## Task item
Nothing but the lines from the start of the records through the line that contains "A: The (0001) out-of-plane strain is 0.638 %." is to be copied, and each is to be copied exactly.

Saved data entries
First-principles data

Q: What does PBE+D3(BJ) give for TiPS₃ (R3̄) (+2% (0001) biaxial strain)?
A: The (0001) out-of-plane strain is -1.765 %.

Q: What does rev-vdW-DF2 give for ordered W₀.₅Mo₀.₅Te₂ (P3̄m1) (+1% (0001) biaxial strain)?
A: The (0001) out-of-plane strain is -0.527 %.

Task: estimate the DFT (LDA) result for Al₅InSb₆ (P31m) (+1% (0001) biaxial strain).
Answer: (0001) out-of-plane strain -0.491 %

Q: What does DFT-PBEsol give for Sc4InN5 (R-3m) (+1.5% biaxial strain in the (0001) plane)?
A: The (0001) out-of-plane strain is -0.746 %.

Task: estimate the DFT-PBEsol result for ordered Ga₀.₅In₀.₅N (R3̄m) (-1.2% (0001) biaxial strain).
Answer: (0001) out-of-plane strain 0.563 %

Task: estimate the DFT-PBEsol result for ZrTaNb₄N₆ (P3m1) (-0.75% (0001) biaxial strain).
Answer: (0001) out-of-plane strain 0.389 %

Q: What does DFT (LDA) give for hcp La (+2% (0001) biaxial strain)?
A: The (0001) out-of-plane strain is -1.882 %.

Task: estimate the DFT-PBE result for FeCo₃S₈ (R3̄) (-1% (0001) biaxial strain).
Answer: (0001) out-of-plane strain 0.673 %

Q: What does DFT-PBEsol give for FePd (R3̄m) (-3% (0001) biaxial strain)?
A: The (0001) out-of-plane strain is 2.020 %.

Q: What does DFT-PBE give for Rh₂O₃ (R3̄c) (-0.8% (0001) biaxial strain)?
A: The (0001) out-of-plane strain is 0.986 %.

Q: What does DFT-PBE give for CrTiNbN₃ (P3m1) (-2% (0001) biaxial strain)?
A: The (0001) out-of-plane strain is 1.881 %.

Q: What does DFT-PBE give for MgCu₂VO₄ (P6̄m2) (-0.5% (0001) biaxial strain) (remark: doubtful)?
A: The (0001) out-of-plane strain is 0.638 %.

Task: estimate the DFT-PBEsol result for 4H-BaRuO3 (P63/mmc) (-1.5% biaxial strain in the (0001) plane).
Answer: (0001) out-of-plane strain 0.947 %

Task: estimate the DFT-PBEsol result for Li₂NbBiO₆ (R3) (+3% (0001) biaxial strain).
Answer: (0001) out-of-plane strain -0.926 %

Q: What does DFT-r2SCAN give for HfZrTiN₃ (P3m1) (-1.2% (0001) biaxial strain)?
A: The (0001) out-of-plane strain is 1.010 %.

Task: estimate the DFT-PBEsol result for WMoN2 (P-3m1) (+2% biaxial strain in the (0001) plane).
Answer: (0001) out-of-plane strain -1.221 %

Q: What does DFT-PBE give for Cd₃Be₃SSe₅ (P3m1) (-3% (0001) biaxial strain)?
A: The (0001) out-of-plane strain is 1.571 %.

Q: What does DFT-r2SCAN give for BaHfSi₃O₉ (P6̄c2) (-0.8% (0001) biaxial strain)?
A: The (0001) out-of-plane strain is 0.666 %.

Q: What does DFT-PBE give for rhombohedral BiFeO₃ (R3c) (-1.5% (0001) biaxial strain)?
A: The (0001) out-of-plane strain is 1.175 %.

Q: What does r²SCAN+D3(BJ) give for nevskite (BiSe) (+0.5% (0001) biaxial strain)?
A: The (0001) out-of-plane strain is -0.654 %.

Q: What does DFT-PBE give for Pt₆GeSi₂ (P6̄2m) (-2% (0001) biaxial strain)?
A: The (0001) out-of-plane strain is 3.448 %.

Task: estimate the DFT-PBE result for RbC₈ (P6/mmm) (+3% (0001) biaxial strain) (remark: doubtful).
Answer: (0001) out-of-plane strain -2.854 %

Task: estimate the DFT-PBE result for MgZn₂O₃ (P3m1) (+1.5% (0001) biaxial strain).
Answer: (0001) out-of-plane strain -1.069 %

Q: What does DFT-PBEsol give for Hf₂Ta₃V₂C₇ (R3m) (+2.4% (0001) biaxial strain)?
A: The (0001) out-of-plane strain is -1.618 %.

Simulation summary

r2SCANh predicts that CuBaTe₂ in P2₁/c has a calculated E_g^dir of 1.30 eV, a density of 6.21 g/cm^3 and an energy above the convex hull of competing phases of 76 meV per atom.

r2SCAN+U gives RhFe₈Mn₇La₈Ca₈O₄₈ in P1 a density of 5.72 g/cm^3 and an energy above the convex hull of competing phases of 6 meV per atom.

r²SCAN gives the AlHfFe₂ (100) surface in Fm3̄m a surface formation energy of 1.9 J/m².

r²SCAN predicts that CuSc₄S₂ in Cmcm has a bulk modulus of 91 GPa.

DD-RSH-CAM with spin-orbit coupling predicts that huntite-type YGa₃B₄O₁₂ in R32 has a calculated E_g^dir − E_g (DD-RSH-CAM) of 0.23 eV.

HSE predicts that Bi3GaO6 in Cmc21 has a calculated E_g^dir of 3.79 eV.

r²SCAN gives AlPt₇ in Fm3̄m a density of 19.19 g/cm^3, an energy above the convex hull of competing phases of 27 meV per atom, a cohesive energy (E_coh) of 5.75 eV per atom and an electronic density of states at the Fermi level N(E_F) of 1.16 per eV per atom.

r²SCAN gives Ti3IrN in Cmcm a bulk modulus of 217 GPa.

r2SCAN+rVV10 predicts that NdHBr2 in P63/mmc has an enthalpy of formation of -1.8 eV per atom.

r²SCAN gives the CdRh₂Si (103) surface in P4/mmm a surface formation energy of 1.6 J/m².

r2SCAN+D4 gives Nb5S4 in I4/m a density of 6.38 g/cm^3, an energy above the convex hull of competing phases of 6 meV per atom and an electronic density of states at the Fermi level N(E_F) of 0.52 per eV per atom.

r²SCAN predicts that Ti7MoO8(SO4)8 in P1 has a total magnetic moment per atom of 0.0 μB per atom.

## Solved exercise
First-principles data

Q: What does PBE+D3(BJ) give for TiPS₃ (R3̄) (+2% (0001) biaxial strain)?
A: The (0001) out-of-plane strain is -1.765 %.

Q: What does rev-vdW-DF2 give for ordered W₀.₅Mo₀.₅Te₂ (P3̄m1) (+1% (0001) biaxial strain)?
A: The (0001) out-of-plane strain is -0.527 %.

Task: estimate the DFT (LDA) result for Al₅InSb₆ (P31m) (+1% (0001) biaxial strain).
Answer: (0001) out-of-plane strain -0.491 %

Q: What does DFT-PBEsol give for Sc4InN5 (R-3m) (+1.5% biaxial strain in the (0001) plane)?
A: The (0001) out-of-plane strain is -0.746 %.

Task: estimate the DFT-PBEsol result for ordered Ga₀.₅In₀.₅N (R3̄m) (-1.2% (0001) biaxial strain).
Answer: (0001) out-of-plane strain 0.563 %

Task: estimate the DFT-PBEsol result for ZrTaNb₄N₆ (P3m1) (-0.75% (0001) biaxial strain).
Answer: (0001) out-of-plane strain 0.389 %

Q: What does DFT (LDA) give for hcp La (+2% (0001) biaxial strain)?
A: The (0001) out-of-plane strain is -1.882 %.

Task: estimate the DFT-PBE result for FeCo₃S₈ (R3̄) (-1% (0001) biaxial strain).
Answer: (0001) out-of-plane strain 0.673 %

Q: What does DFT-PBEsol give for FePd (R3̄m) (-3% (0001) biaxial strain)?
A: The (0001) out-of-plane strain is 2.020 %.

Q: What does DFT-PBE give for Rh₂O₃ (R3̄c) (-0.8% (0001) biaxial strain)?
A: The (0001) out-of-plane strain is 0.986 %.

Q: What does DFT-PBE give for CrTiNbN₃ (P3m1) (-2% (0001) biaxial strain)?
A: The (0001) out-of-plane strain is 1.881 %.

Q: What does DFT-PBE give for MgCu₂VO₄ (P6̄m2) (-0.5% (0001) biaxial strain) (remark: doubtful)?
A: The (0001) out-of-plane strain is 0.638 %.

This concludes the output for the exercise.